Exercise details: When you write out the material, keep every line exactly as it is.

Provided data:
Crystal, Space group, Method, Result
Mg6Sc3Be2Zn4, F222, ML-DFT (r2SCAN), single-crystal elastic constant C33 102 GPa
Mg₂Sn₇Ge₅O₁₈, C2, ML-r2SCAN + spin-orbit coupling, conduction-band spin splitting 5.1 meV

Task result:
Crystal, Space group, Method, Result
Mg6Sc3Be2Zn4, F222, ML-DFT (r2SCAN), single-crystal elastic constant C33 102 GPa
Mg₂Sn₇Ge₅O₁₈, C2, ML-r2SCAN + spin-orbit coupling, conduction-band spin splitting 5.1 meV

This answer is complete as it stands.